TASK TO CARRY OUT -> Output the listing exactly, leaving out no line.

DATA SEGMENT ->
{"compound": "CrMnS4Zn", "space_group": "Imma, no. 74", "system": "at 300 K", "method": "r²SCAN", "remark": "metallic, and in good metals electrons carry most of the heat; the lattice part leaves out scattering by electrons, so may be too high", "lattice thermal conductivity (a) [W/(m K)]": 9.0, "lattice thermal conductivity (b) [W/(m K)]": 11, "lattice thermal conductivity (c) [W/(m K)]": 9.4}
{"compound": "Ba3YInS6", "space_group": "R-3c", "system": "at 600 K", "method": "r2SCAN+rVV10", "lattice thermal conductivity [W/(m K)]": 1.1, "isotopically pure lattice thermal conductivity [W/(m K)]": 1.1, "lattice thermal conductivity in 100 nm grains [W/(m K)]": 0.92, "lattice thermal diffusivity [mm²/s]": 0.71, "isochoric heat capacity [MJ/(m³ K)]": 1.54, "heat capacity weighted anharmonic linewidth percent of frequency": 5.8}
{"compound": "CaFeGaO4", "space_group": "Cmcm, no. 63", "system": "at 300 K", "method": "r2SCAN+U", "lattice thermal conductivity [W/(m K)]": 17, "isotopically pure lattice thermal conductivity [W/(m K)]": 17, "lattice thermal conductivity in 100 nm grains [W/(m K)]": 12, "lattice thermal diffusivity [mm²/s]": 7.0, "isochoric heat capacity [MJ/(m³ K)]": 2.46, "heat capacity weighted anharmonic linewidth percent of frequency": 1.3}
{"compound": "AgMgO7P2", "space_group": "C2, no. 5", "system": "at 300 K", "method": "r²SCAN", "lattice thermal conductivity [W/(m K)]": 3.2, "isotopically pure lattice thermal conductivity [W/(m K)]": 3.2, "lattice thermal conductivity in 100 nm grains [W/(m K)]": 2.5, "lattice thermal diffusivity [mm²/s]": 1.3, "isochoric heat capacity [MJ/(m³ K)]": 2.42, "heat capacity weighted anharmonic linewidth percent of frequency": 2.8}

EXERCISE ANSWER ->
{"compound": "CrMnS4Zn", "space_group": "Imma, no. 74", "system": "at 300 K", "method": "r²SCAN", "remark": "metallic, and in good metals electrons carry most of the heat; the lattice part leaves out scattering by electrons, so may be too high", "lattice thermal conductivity (a) [W/(m K)]": 9.0, "lattice thermal conductivity (b) [W/(m K)]": 11, "lattice thermal conductivity (c) [W/(m K)]": 9.4}
{"compound": "Ba3YInS6", "space_group": "R-3c", "system": "at 600 K", "method": "r2SCAN+rVV10", "lattice thermal conductivity [W/(m K)]": 1.1, "isotopically pure lattice thermal conductivity [W/(m K)]": 1.1, "lattice thermal conductivity in 100 nm grains [W/(m K)]": 0.92, "lattice thermal diffusivity [mm²/s]": 0.71, "isochoric heat capacity [MJ/(m³ K)]": 1.54, "heat capacity weighted anharmonic linewidth percent of frequency": 5.8}
{"compound": "CaFeGaO4", "space_group": "Cmcm, no. 63", "system": "at 300 K", "method": "r2SCAN+U", "lattice thermal conductivity [W/(m K)]": 17, "isotopically pure lattice thermal conductivity [W/(m K)]": 17, "lattice thermal conductivity in 100 nm grains [W/(m K)]": 12, "lattice thermal diffusivity [mm²/s]": 7.0, "isochoric heat capacity [MJ/(m³ K)]": 2.46, "heat capacity weighted anharmonic linewidth percent of frequency": 1.3}
{"compound": "AgMgO7P2", "space_group": "C2, no. 5", "system": "at 300 K", "method": "r²SCAN", "lattice thermal conductivity [W/(m K)]": 3.2, "isotopically pure lattice thermal conductivity [W/(m K)]": 3.2, "lattice thermal conductivity in 100 nm grains [W/(m K)]": 2.5, "lattice thermal diffusivity [mm²/s]": 1.3, "isochoric heat capacity [MJ/(m³ K)]": 2.42, "heat capacity weighted anharmonic linewidth percent of frequency": 2.8}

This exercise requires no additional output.